ACTION ITEM. With nothing added and nothing dropped, write out all of the entries below.

ENTRIES SHOWN.
▬▬▬▬▬▬▬▬▬▬

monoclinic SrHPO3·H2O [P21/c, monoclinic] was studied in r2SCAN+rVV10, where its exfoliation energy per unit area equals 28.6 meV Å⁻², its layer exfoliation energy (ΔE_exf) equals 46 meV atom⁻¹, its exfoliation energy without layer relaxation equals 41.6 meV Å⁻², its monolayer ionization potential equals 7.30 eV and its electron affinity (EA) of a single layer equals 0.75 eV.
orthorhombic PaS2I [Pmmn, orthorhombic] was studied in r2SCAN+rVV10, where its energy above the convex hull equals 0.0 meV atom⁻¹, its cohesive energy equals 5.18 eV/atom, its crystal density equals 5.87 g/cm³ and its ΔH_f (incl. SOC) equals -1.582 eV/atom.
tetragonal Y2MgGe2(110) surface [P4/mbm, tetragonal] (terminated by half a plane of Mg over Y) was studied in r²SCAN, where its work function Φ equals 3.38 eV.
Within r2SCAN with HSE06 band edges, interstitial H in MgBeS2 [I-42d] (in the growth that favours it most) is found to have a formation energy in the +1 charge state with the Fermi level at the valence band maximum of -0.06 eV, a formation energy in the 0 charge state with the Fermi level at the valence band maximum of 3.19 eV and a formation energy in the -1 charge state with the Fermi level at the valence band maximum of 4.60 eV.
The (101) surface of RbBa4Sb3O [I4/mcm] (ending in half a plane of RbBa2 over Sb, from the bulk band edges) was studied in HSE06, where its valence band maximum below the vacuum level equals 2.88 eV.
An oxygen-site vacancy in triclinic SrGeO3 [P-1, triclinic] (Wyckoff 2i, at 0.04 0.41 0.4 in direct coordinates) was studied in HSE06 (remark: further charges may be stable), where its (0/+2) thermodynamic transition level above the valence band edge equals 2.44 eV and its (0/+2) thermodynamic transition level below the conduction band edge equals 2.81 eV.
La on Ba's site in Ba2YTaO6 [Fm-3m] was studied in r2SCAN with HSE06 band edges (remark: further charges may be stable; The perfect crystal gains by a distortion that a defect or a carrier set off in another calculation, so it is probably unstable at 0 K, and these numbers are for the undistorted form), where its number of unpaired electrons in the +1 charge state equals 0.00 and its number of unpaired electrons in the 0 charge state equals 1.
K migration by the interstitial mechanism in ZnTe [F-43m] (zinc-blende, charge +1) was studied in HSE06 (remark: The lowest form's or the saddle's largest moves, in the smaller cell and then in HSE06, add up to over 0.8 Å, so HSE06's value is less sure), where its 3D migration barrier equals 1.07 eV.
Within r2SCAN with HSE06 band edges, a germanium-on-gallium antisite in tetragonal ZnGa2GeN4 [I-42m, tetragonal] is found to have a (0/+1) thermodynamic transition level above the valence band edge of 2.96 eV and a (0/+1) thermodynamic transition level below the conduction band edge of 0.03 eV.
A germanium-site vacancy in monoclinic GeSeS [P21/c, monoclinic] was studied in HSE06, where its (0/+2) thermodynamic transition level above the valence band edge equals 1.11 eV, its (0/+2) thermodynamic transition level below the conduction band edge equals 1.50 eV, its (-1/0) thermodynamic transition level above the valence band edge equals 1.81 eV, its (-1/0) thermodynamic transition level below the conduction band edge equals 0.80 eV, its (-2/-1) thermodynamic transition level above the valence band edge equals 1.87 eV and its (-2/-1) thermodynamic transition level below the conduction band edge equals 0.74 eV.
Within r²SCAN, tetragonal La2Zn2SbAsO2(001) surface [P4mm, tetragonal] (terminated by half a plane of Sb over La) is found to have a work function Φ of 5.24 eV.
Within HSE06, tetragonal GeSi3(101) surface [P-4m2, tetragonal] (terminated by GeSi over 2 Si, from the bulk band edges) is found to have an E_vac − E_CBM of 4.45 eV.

▬▬▬▬▬▬▬▬▬▬

EXERCISE SOLUTION.
monoclinic SrHPO3·H2O [P21/c, monoclinic] was studied in r2SCAN+rVV10, where its exfoliation energy per unit area equals 28.6 meV Å⁻², its layer exfoliation energy (ΔE_exf) equals 46 meV atom⁻¹, its exfoliation energy without layer relaxation equals 41.6 meV Å⁻², its monolayer ionization potential equals 7.30 eV and its electron affinity (EA) of a single layer equals 0.75 eV.
orthorhombic PaS2I [Pmmn, orthorhombic] was studied in r2SCAN+rVV10, where its energy above the convex hull equals 0.0 meV atom⁻¹, its cohesive energy equals 5.18 eV/atom, its crystal density equals 5.87 g/cm³ and its ΔH_f (incl. SOC) equals -1.582 eV/atom.
tetragonal Y2MgGe2(110) surface [P4/mbm, tetragonal] (terminated by half a plane of Mg over Y) was studied in r²SCAN, where its work function Φ equals 3.38 eV.
Within r2SCAN with HSE06 band edges, interstitial H in MgBeS2 [I-42d] (in the growth that favours it most) is found to have a formation energy in the +1 charge state with the Fermi level at the valence band maximum of -0.06 eV, a formation energy in the 0 charge state with the Fermi level at the valence band maximum of 3.19 eV and a formation energy in the -1 charge state with the Fermi level at the valence band maximum of 4.60 eV.
The (101) surface of RbBa4Sb3O [I4/mcm] (ending in half a plane of RbBa2 over Sb, from the bulk band edges) was studied in HSE06, where its valence band maximum below the vacuum level equals 2.88 eV.
An oxygen-site vacancy in triclinic SrGeO3 [P-1, triclinic] (Wyckoff 2i, at 0.04 0.41 0.4 in direct coordinates) was studied in HSE06 (remark: further charges may be stable), where its (0/+2) thermodynamic transition level above the valence band edge equals 2.44 eV and its (0/+2) thermodynamic transition level below the conduction band edge equals 2.81 eV.
La on Ba's site in Ba2YTaO6 [Fm-3m] was studied in r2SCAN with HSE06 band edges (remark: further charges may be stable; The perfect crystal gains by a distortion that a defect or a carrier set off in another calculation, so it is probably unstable at 0 K, and these numbers are for the undistorted form), where its number of unpaired electrons in the +1 charge state equals 0.00 and its number of unpaired electrons in the 0 charge state equals 1.
K migration by the interstitial mechanism in ZnTe [F-43m] (zinc-blende, charge +1) was studied in HSE06 (remark: The lowest form's or the saddle's largest moves, in the smaller cell and then in HSE06, add up to over 0.8 Å, so HSE06's value is less sure), where its 3D migration barrier equals 1.07 eV.
Within r2SCAN with HSE06 band edges, a germanium-on-gallium antisite in tetragonal ZnGa2GeN4 [I-42m, tetragonal] is found to have a (0/+1) thermodynamic transition level above the valence band edge of 2.96 eV and a (0/+1) thermodynamic transition level below the conduction band edge of 0.03 eV.
A germanium-site vacancy in monoclinic GeSeS [P21/c, monoclinic] was studied in HSE06, where its (0/+2) thermodynamic transition level above the valence band edge equals 1.11 eV, its (0/+2) thermodynamic transition level below the conduction band edge equals 1.50 eV, its (-1/0) thermodynamic transition level above the valence band edge equals 1.81 eV, its (-1/0) thermodynamic transition level below the conduction band edge equals 0.80 eV, its (-2/-1) thermodynamic transition level above the valence band edge equals 1.87 eV and its (-2/-1) thermodynamic transition level below the conduction band edge equals 0.74 eV.
Within r²SCAN, tetragonal La2Zn2SbAsO2(001) surface [P4mm, tetragonal] (terminated by half a plane of Sb over La) is found to have a work function Φ of 5.24 eV.
Within HSE06, tetragonal GeSi3(101) surface [P-4m2, tetragonal] (terminated by GeSi over 2 Si, from the bulk band edges) is found to have an E_vac − E_CBM of 4.45 eV.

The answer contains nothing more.